## Work instruction:
One number is the whole answer: the tally of lines in the records that include the word "structures".

## Records for the task:
Relaxed structures from a DFT study of Ir(cyclo[C(CH2)CHCHCHCH])(cod) adsorbed on Ir(111)

They can include metastable forms and reference structures, such as a clean host or a free molecule. Learned potentials proposed many of the starting structures, and made any amorphous part.

A slab (C14H18Ir151), relaxed in rev-vdW-DF2 with the first 100 atoms held:
183
Lattice="13.643 0 0 -6.8215 11.8152 0 0 0 30" pbc="T T F"
Ir 1.364 0.788 6
Ir 4.093 0.788 6
Ir 6.821 0.788 6
Ir 9.55 0.788 6
Ir 12.279 0.788 6
Ir 0 3.151 6
Ir 2.729 3.151 6
Ir 5.457 3.151 6
Ir 8.186 3.151 6
Ir 10.914 3.151 6
Ir -1.364 5.514 6
Ir 1.364 5.514 6
Ir 4.093 5.514 6
Ir 6.822 5.514 6
Ir 9.55 5.514 6
Ir -2.729 7.877 6
Ir 0 7.877 6
Ir 2.729 7.877 6
Ir 5.457 7.877 6
Ir 8.186 7.877 6
Ir -4.093 10.24 6
Ir -1.364 10.24 6
Ir 1.364 10.24 6
Ir 4.093 10.24 6
Ir 6.822 10.24 6
Ir 0 0 8.228
Ir 2.729 0 8.228
Ir 5.457 0 8.228
Ir 8.186 0 8.228
Ir 10.914 0 8.228
Ir -1.364 2.363 8.228
Ir 1.364 2.363 8.228
Ir 4.093 2.363 8.228
Ir 6.822 2.363 8.228
Ir 9.55 2.363 8.228
Ir -2.729 4.726 8.228
Ir 0 4.726 8.228
Ir 2.729 4.726 8.228
Ir 5.457 4.726 8.228
Ir 8.186 4.726 8.228
Ir -4.093 7.089 8.228
Ir -1.364 7.089 8.228
Ir 1.364 7.089 8.228
Ir 4.093 7.089 8.228
Ir 6.821 7.089 8.228
Ir -5.457 9.452 8.228
Ir -2.729 9.452 8.228
Ir 0 9.452 8.228
Ir 2.729 9.452 8.228
Ir 5.457 9.452 8.228
Ir 0 1.575 10.456
Ir 2.729 1.575 10.456
Ir 5.457 1.575 10.456
Ir 8.186 1.575 10.456
Ir 10.914 1.575 10.456
Ir -1.364 3.938 10.456
Ir 1.364 3.938 10.456
Ir 4.093 3.938 10.456
Ir 6.822 3.938 10.456
Ir 9.55 3.938 10.456
Ir -2.729 6.301 10.456
Ir 0 6.301 10.456
Ir 2.729 6.301 10.456
Ir 5.457 6.301 10.456
Ir 8.186 6.301 10.456
Ir -4.093 8.665 10.456
Ir -1.364 8.665 10.456
Ir 1.364 8.665 10.456
Ir 4.093 8.665 10.456
Ir 6.821 8.665 10.456
Ir -5.457 11.027 10.456
Ir -2.729 11.027 10.456
Ir 0 11.027 10.456
Ir 2.729 11.027 10.456
Ir 5.457 11.027 10.456
Ir 1.364 0.788 12.684
Ir 4.093 0.788 12.684
Ir 6.821 0.788 12.684
Ir 9.55 0.788 12.684
Ir 12.279 0.788 12.684
Ir 0 3.151 12.684
Ir 2.729 3.151 12.684
Ir 5.457 3.151 12.684
Ir 8.186 3.151 12.684
Ir 10.914 3.151 12.684
Ir -1.364 5.514 12.684
Ir 1.364 5.514 12.684
Ir 4.093 5.514 12.684
Ir 6.822 5.514 12.684
Ir 9.55 5.514 12.684
Ir -2.729 7.877 12.684
Ir 0 7.877 12.684
Ir 2.729 7.877 12.684
Ir 5.457 7.877 12.684
Ir 8.186 7.877 12.684
Ir -4.093 10.24 12.684
Ir -1.364 10.24 12.684
Ir 1.364 10.24 12.684
Ir 4.093 10.24 12.684
Ir 6.822 10.24 12.684
Ir 0 0.001 14.901
Ir 2.727 0.001 14.901
Ir 8.188 -0.001 14.896
Ir 10.919 0 14.895
Ir -1.355 2.371 14.908
Ir 1.368 2.385 14.921
Ir 4.082 2.358 14.889
Ir 6.822 2.363 14.896
Ir 9.559 2.366 14.895
Ir -2.715 4.733 14.932
Ir 0.009 4.728 14.938
Ir 2.717 4.724 14.927
Ir 5.445 4.723 14.914
Ir 8.193 4.727 14.897
Ir -4.077 7.078 14.924
Ir -1.364 7.077 14.937
Ir 1.339 7.069 14.92
Ir 4.084 7.082 14.907
Ir 6.819 7.082 14.907
Ir -5.453 9.444 14.896
Ir -2.725 9.444 14.895
Ir 0.003 9.445 14.897
Ir 2.728 9.447 14.892
Ir 5.459 9.448 14.895
Ir -1.365 11.812 14.894
Ir 0.007 1.534 17.073
Ir 2.737 1.552 17.081
Ir 5.459 1.571 17.07
Ir 8.188 1.569 17.082
Ir 10.902 1.555 17.078
Ir -1.362 3.887 17.112
Ir 4.13 3.909 17.099
Ir 6.827 3.934 17.088
Ir 9.518 3.915 17.078
Ir 5.472 6.301 17.083
Ir 8.178 6.295 17.087
Ir 2.736 6.373 17.109
Ir -4.097 8.682 17.079
Ir -1.365 8.716 17.076
Ir 1.378 8.694 17.078
Ir 4.098 8.685 17.079
Ir 6.822 8.67 17.084
Ir -5.459 11.014 17.084
Ir -2.73 11.029 17.087
Ir 0.003 11.039 17.084
Ir 2.728 11.034 17.081
Ir 5.456 11.017 17.084
Ir -2.76 6.327 17.174
Ir 0.046 6.35 17.19
Ir 1.368 3.879 17.332
C -0.994 4.125 19.167
C -1.187 5.59 19.234
C 0.488 3.894 19.328
Ir 3.097 5.058 19.274
C -2.489 6.227 19.297
C 0.116 6.232 19.351
H 4.961 7.066 19.417
H -1.688 3.5 19.744
H 6.317 3.838 19.696
H 10.362 5.588 19.706
H -2.492 7.236 19.723
H 4.273 2.605 19.788
H 0.756 2.96 19.833
H 0.168 7.243 19.77
C 1.058 5.168 19.89
C 4.627 6.331 20.164
C 4.316 3.546 20.348
H 2.863 7.534 20.404
H 6.713 5.981 20.469
C 5.71 4.068 20.594
C 3.363 6.624 20.759
C 5.758 5.585 20.851
H 1.031 5.188 20.993
H 2.373 3.151 21.129
C 3.202 3.864 21.156
H 6.175 3.506 21.427
H 5.737 5.804 21.931
C 3.015 6.204 22.168
H 1.952 6.425 22.35
C 3.293 4.707 22.422
H 4.288 4.574 22.874
H 3.574 6.832 22.886
H 2.574 4.321 23.16

A slab (C14H18Ir151), relaxed in rev-vdW-DF2 with the first 100 atoms held:
183
Lattice="13.643 0 0 -6.8215 11.8152 0 0 0 30" pbc="T T F"
Ir 1.364 0.788 6
Ir 4.093 0.788 6
Ir 6.821 0.788 6
Ir 9.55 0.788 6
Ir 12.279 0.788 6
Ir 0 3.151 6
Ir 2.729 3.151 6
Ir 5.457 3.151 6
Ir 8.186 3.151 6
Ir 10.914 3.151 6
Ir -1.364 5.514 6
Ir 1.364 5.514 6
Ir 4.093 5.514 6
Ir 6.822 5.514 6
Ir 9.55 5.514 6
Ir -2.729 7.877 6
Ir 0 7.877 6
Ir 2.729 7.877 6
Ir 5.457 7.877 6
Ir 8.186 7.877 6
Ir -4.093 10.24 6
Ir -1.364 10.24 6
Ir 1.364 10.24 6
Ir 4.093 10.24 6
Ir 6.822 10.24 6
Ir 0 0 8.228
Ir 2.729 0 8.228
Ir 5.457 0 8.228
Ir 8.186 0 8.228
Ir 10.914 0 8.228
Ir -1.364 2.363 8.228
Ir 1.364 2.363 8.228
Ir 4.093 2.363 8.228
Ir 6.822 2.363 8.228
Ir 9.55 2.363 8.228
Ir -2.729 4.726 8.228
Ir 0 4.726 8.228
Ir 2.729 4.726 8.228
Ir 5.457 4.726 8.228
Ir 8.186 4.726 8.228
Ir -4.093 7.089 8.228
Ir -1.364 7.089 8.228
Ir 1.364 7.089 8.228
Ir 4.093 7.089 8.228
Ir 6.821 7.089 8.228
Ir -5.457 9.452 8.228
Ir -2.729 9.452 8.228
Ir 0 9.452 8.228
Ir 2.729 9.452 8.228
Ir 5.457 9.452 8.228
Ir 0 1.575 10.456
Ir 2.729 1.575 10.456
Ir 5.457 1.575 10.456
Ir 8.186 1.575 10.456
Ir 10.914 1.575 10.456
Ir -1.364 3.938 10.456
Ir 1.364 3.938 10.456
Ir 4.093 3.938 10.456
Ir 6.822 3.938 10.456
Ir 9.55 3.938 10.456
Ir -2.729 6.301 10.456
Ir 0 6.301 10.456
Ir 2.729 6.301 10.456
Ir 5.457 6.301 10.456
Ir 8.186 6.301 10.456
Ir -4.093 8.665 10.456
Ir -1.364 8.665 10.456
Ir 1.364 8.665 10.456
Ir 4.093 8.665 10.456
Ir 6.821 8.665 10.456
Ir -5.457 11.027 10.456
Ir -2.729 11.027 10.456
Ir 0 11.027 10.456
Ir 2.729 11.027 10.456
Ir 5.457 11.027 10.456
Ir 1.364 0.788 12.684
Ir 4.093 0.788 12.684
Ir 6.821 0.788 12.684
Ir 9.55 0.788 12.684
Ir 12.279 0.788 12.684
Ir 0 3.151 12.684
Ir 2.729 3.151 12.684
Ir 5.457 3.151 12.684
Ir 8.186 3.151 12.684
Ir 10.914 3.151 12.684
Ir -1.364 5.514 12.684
Ir 1.364 5.514 12.684
Ir 4.093 5.514 12.684
Ir 6.822 5.514 12.684
Ir 9.55 5.514 12.684
Ir -2.729 7.877 12.684
Ir 0 7.877 12.684
Ir 2.729 7.877 12.684
Ir 5.457 7.877 12.684
Ir 8.186 7.877 12.684
Ir -4.093 10.24 12.684
Ir -1.364 10.24 12.684
Ir 1.364 10.24 12.684
Ir 4.093 10.24 12.684
Ir 6.822 10.24 12.684
Ir 0.004 0.004 14.9
Ir 2.729 0.009 14.913
Ir 5.453 0.01 14.908
Ir 8.185 0.003 14.894
Ir 10.918 0.003 14.903
Ir 1.375 2.344 14.914
Ir -1.354 2.382 14.922
Ir 4.087 2.363 14.92
Ir 6.811 2.363 14.909
Ir 9.556 2.368 14.894
Ir -2.706 4.717 14.913
Ir -0.002 4.712 14.912
Ir 2.734 4.715 14.922
Ir 5.432 4.714 14.93
Ir 8.182 4.729 14.901
Ir -4.09 7.087 14.902
Ir -1.362 7.082 14.891
Ir 1.362 7.077 14.915
Ir 4.089 7.077 14.899
Ir 6.816 7.084 14.898
Ir 2.729 9.448 14.898
Ir 5.455 9.45 14.899
Ir -5.458 9.453 14.895
Ir -2.728 9.46 14.903
Ir 0.002 9.453 14.894
Ir -0.021 1.547 17.079
Ir 5.509 1.583 17.135
Ir 8.205 1.572 17.075
Ir 10.908 1.569 17.081
Ir 1.362 3.926 17.059
Ir 9.545 3.942 17.067
Ir 6.863 3.964 17.065
Ir -2.739 6.322 17.077
Ir -0.015 6.331 17.097
Ir 2.722 6.33 17.1
Ir 5.458 6.328 17.088
Ir 8.178 6.317 17.081
Ir -4.102 8.665 17.083
Ir -1.362 8.674 17.072
Ir 1.365 8.674 17.091
Ir 4.089 8.671 17.084
Ir 6.816 8.663 17.086
Ir -5.482 11.006 17.084
Ir -2.726 10.979 17.067
Ir 0.015 11.021 17.075
Ir 2.726 11.025 17.084
Ir 5.45 11.02 17.085
Ir 2.706 1.549 17.233
Ir 4.099 3.965 17.266
Ir -1.397 3.96 17.363
C 5.089 1.935 19.184
C 3.824 1.174 19.25
C 2.713 2.075 19.325
C 4.684 3.379 19.282
Ir 0.594 4.96 19.26
H -2.535 6.476 19.256
H 11.303 2.586 19.424
C 3.248 3.463 19.416
C -1.795 3.557 19.465
H 3.783 0.13 19.568
H -0.019 2.421 19.575
H 5.349 4.118 19.734
H 5.933 1.59 19.791
H 1.769 1.81 19.799
H 9.956 4.532 19.81
H -0.476 7.34 20.017
C -0.434 3.336 20.051
C 2.482 4.518 20.125
C 10.981 4.554 20.224
H 3.058 5.453 20.207
C -2.187 6.008 20.22
C -0.715 6.32 20.346
H -2.738 6.583 20.991
H 2.274 4.144 21.144
H 10.89 4.183 21.262
C 0.188 5.732 21.272
C -0.285 3.254 21.574
H 1.025 6.359 21.594
H 0.653 2.717 21.788
H -1.094 2.627 21.995
C -0.236 4.641 22.246
H -1.219 4.901 22.674
H 0.464 4.616 23.093

A slab (C14H18Ir151), relaxed in rev-vdW-DF2 with the first 100 atoms held:
183
Lattice="13.643 0 0 -6.8215 11.8152 0 0 0 30" pbc="T T F"
Ir 1.364 0.788 6
Ir 4.093 0.788 6
Ir 6.821 0.788 6
Ir 9.55 0.788 6
Ir 12.279 0.788 6
Ir 0 3.151 6
Ir 2.729 3.151 6
Ir 5.457 3.151 6
Ir 8.186 3.151 6
Ir 10.914 3.151 6
Ir -1.364 5.514 6
Ir 1.364 5.514 6
Ir 4.093 5.514 6
Ir 6.822 5.514 6
Ir 9.55 5.514 6
Ir -2.729 7.877 6
Ir 0 7.877 6
Ir 2.729 7.877 6
Ir 5.457 7.877 6
Ir 8.186 7.877 6
Ir -4.093 10.24 6
Ir -1.364 10.24 6
Ir 1.364 10.24 6
Ir 4.093 10.24 6
Ir 6.822 10.24 6
Ir 0 0 8.228
Ir 2.729 0 8.228
Ir 5.457 0 8.228
Ir 8.186 0 8.228
Ir 10.914 0 8.228
Ir -1.364 2.363 8.228
Ir 1.364 2.363 8.228
Ir 4.093 2.363 8.228
Ir 6.822 2.363 8.228
Ir 9.55 2.363 8.228
Ir -2.729 4.726 8.228
Ir 0 4.726 8.228
Ir 2.729 4.726 8.228
Ir 5.457 4.726 8.228
Ir 8.186 4.726 8.228
Ir -4.093 7.089 8.228
Ir -1.364 7.089 8.228
Ir 1.364 7.089 8.228
Ir 4.093 7.089 8.228
Ir 6.821 7.089 8.228
Ir -5.457 9.452 8.228
Ir -2.729 9.452 8.228
Ir 0 9.452 8.228
Ir 2.729 9.452 8.228
Ir 5.457 9.452 8.228
Ir 0 1.575 10.456
Ir 2.729 1.575 10.456
Ir 5.457 1.575 10.456
Ir 8.186 1.575 10.456
Ir 10.914 1.575 10.456
Ir -1.364 3.938 10.456
Ir 1.364 3.938 10.456
Ir 4.093 3.938 10.456
Ir 6.822 3.938 10.456
Ir 9.55 3.938 10.456
Ir -2.729 6.301 10.456
Ir 0 6.301 10.456
Ir 2.729 6.301 10.456
Ir 5.457 6.301 10.456
Ir 8.186 6.301 10.456
Ir -4.093 8.665 10.456
Ir -1.364 8.665 10.456
Ir 1.364 8.665 10.456
Ir 4.093 8.665 10.456
Ir 6.821 8.665 10.456
Ir -5.457 11.027 10.456
Ir -2.729 11.027 10.456
Ir 0 11.027 10.456
Ir 2.729 11.027 10.456
Ir 5.457 11.027 10.456
Ir 1.364 0.788 12.684
Ir 4.093 0.788 12.684
Ir 6.821 0.788 12.684
Ir 9.55 0.788 12.684
Ir 12.279 0.788 12.684
Ir 0 3.151 12.684
Ir 2.729 3.151 12.684
Ir 5.457 3.151 12.684
Ir 8.186 3.151 12.684
Ir 10.914 3.151 12.684
Ir -1.364 5.514 12.684
Ir 1.364 5.514 12.684
Ir 4.093 5.514 12.684
Ir 6.822 5.514 12.684
Ir 9.55 5.514 12.684
Ir -2.729 7.877 12.684
Ir 0 7.877 12.684
Ir 2.729 7.877 12.684
Ir 5.457 7.877 12.684
Ir 8.186 7.877 12.684
Ir -4.093 10.24 12.684
Ir -1.364 10.24 12.684
Ir 1.364 10.24 12.684
Ir 4.093 10.24 12.684
Ir 6.822 10.24 12.684
Ir -1.364 2.366 14.897
Ir 1.363 2.365 14.9
Ir 4.091 2.362 14.894
Ir 6.823 2.362 14.896
Ir 9.554 2.363 14.898
Ir -2.717 4.739 14.912
Ir -0.001 4.745 14.925
Ir 2.726 4.716 14.878
Ir 5.456 4.732 14.903
Ir 8.193 4.729 14.898
Ir -4.076 7.085 14.918
Ir -1.356 7.092 14.938
Ir 4.076 7.087 14.911
Ir 6.819 7.088 14.902
Ir -5.455 9.449 14.896
Ir -2.719 9.446 14.912
Ir 0.013 9.441 14.912
Ir 2.719 9.441 14.927
Ir 5.457 9.448 14.892
Ir -6.82 11.812 14.894
Ir -4.091 11.811 14.894
Ir -1.361 11.81 14.903
Ir 1.369 11.808 14.898
Ir 4.091 11.809 14.899
Ir 1.354 7.098 14.962
Ir 0 1.563 17.081
Ir 2.73 1.57 17.085
Ir 5.455 1.581 17.083
Ir 8.187 1.586 17.085
Ir 10.916 1.573 17.087
Ir -1.368 3.894 17.073
Ir 1.382 3.916 17.074
Ir 4.095 3.932 17.073
Ir 6.821 3.938 17.081
Ir 9.539 3.923 17.081
Ir 2.727 6.25 17.121
Ir 5.467 6.307 17.093
Ir 8.173 6.3 17.082
Ir -4.116 8.681 17.072
Ir -1.361 8.711 17.11
Ir 4.108 8.7 17.104
Ir 6.825 8.669 17.078
Ir -5.457 11.031 17.084
Ir -2.742 11.045 17.077
Ir 5.464 11.032 17.076
Ir 0.009 11.07 17.073
Ir 2.729 11.053 17.09
Ir -2.763 6.276 17.17
Ir 0.019 6.259 17.227
Ir 1.387 8.705 17.33
C -1.117 6.965 19.237
C -0.961 8.438 19.159
C -2.425 6.324 19.281
Ir 3.155 7.487 19.296
C 0.511 8.703 19.323
C 0.188 6.356 19.398
H 4.884 9.597 19.606
H 4.46 5.115 19.688
H -2.426 5.308 19.692
H -3.207 6.954 19.724
H -1.666 9.045 19.743
H 0.273 5.346 19.808
H 6.446 6.437 19.781
H 0.764 9.646 19.818
C 1.11 7.45 19.899
C 4.429 6.023 20.304
C 4.588 8.84 20.34
C 5.781 6.597 20.648
H 6.684 8.563 20.64
H 2.756 9.9 20.596
C 3.318 9.018 20.924
H 2.49 5.459 20.986
H 1.088 7.447 21.001
C 5.746 8.101 20.988
C 3.268 6.221 21.091
H 6.219 6.013 21.482
H 5.707 8.254 22.079
C 2.949 8.47 22.281
C 3.28 6.969 22.419
H 1.874 8.638 22.453
H 4.267 6.84 22.89
H 2.558 6.496 23.102
H 3.465 9.052 23.068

## Finished exercise:
2